Work request: Within the entries below, every line containing "When" is to be copied.

- - - - - - -

A fitted model's guesses (not calculations):

We ran ML-DFT (r2SCAN) on the (1 0 1) facet of chalcopyrite Ga₀.₅Al₀.₅P (from the bulk band edges) and found that its ionization energy is 5.45 eV.
When the (0 0 1) facet of Ca3 O24 Se1 V6 Zn3 in P4/nmm (from the bulk band edges) is calculated with ML-hybrid DFT (HSE06), the ionization energy is 8.48 eV.
We ran ML-hybrid DFT (HSE06) on the (0 1 0) facet of Ca2 Mo1 Ni1 O6 in P2₁/c (from the bulk band edges) and found that its ionization energy is 7.42 eV.
When the (01-15) surface of Sb2TeSe2 in R-3m (from the bulk band edges) is calculated with ML-hybrid DFT (HSE06), the ionization energy is 4.89 eV.
We ran ML-hybrid DFT (HSE06) on the (101̄0) facet of La1 Li6 O9 Sb1 Sc2 in P6₃ (from the bulk band edges) and found that its ionization energy is 4.74 eV.
We ran ML-hybrid DFT (HSE06) on the (041) surface of FeSn2SbO8 in Cmmm (from the bulk band edges) and found that its ionization energy is 8.53 eV.
We ran ML-hybrid DFT (HSE06) on the (0 0 1) facet of Be1 Cd2 S5 Zn1 in P4̄ (from the bulk band edges) and found that its ionization energy is 6.16 eV.
We ran ML-hybrid DFT (HSE06) on the (0 0 1) facet of Eu1 Na1 O4 P1 in Cmcm (from the bulk band edges) and found that its ionization energy is 3.45 eV.
When the (112̄0) facet of Bi1 Cu1 O2 in R3̄m (from the bulk band edges) is calculated with ML-DFT (r2SCAN), the ionization energy is 4.22 eV.
We ran ML-DFT (r2SCAN) on the (011̄1) facet of Cl2 H2 O2 Sr1 Yb1 in P3m1 (from the bulk band edges) and found that its ionization energy is 2.74 eV.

- - - - - - -

Response:
When the (0 0 1) facet of Ca3 O24 Se1 V6 Zn3 in P4/nmm (from the bulk band edges) is calculated with ML-hybrid DFT (HSE06), the ionization energy is 8.48 eV.
When the (01-15) surface of Sb2TeSe2 in R-3m (from the bulk band edges) is calculated with ML-hybrid DFT (HSE06), the ionization energy is 4.89 eV.
When the (112̄0) facet of Bi1 Cu1 O2 in R3̄m (from the bulk band edges) is calculated with ML-DFT (r2SCAN), the ionization energy is 4.22 eV.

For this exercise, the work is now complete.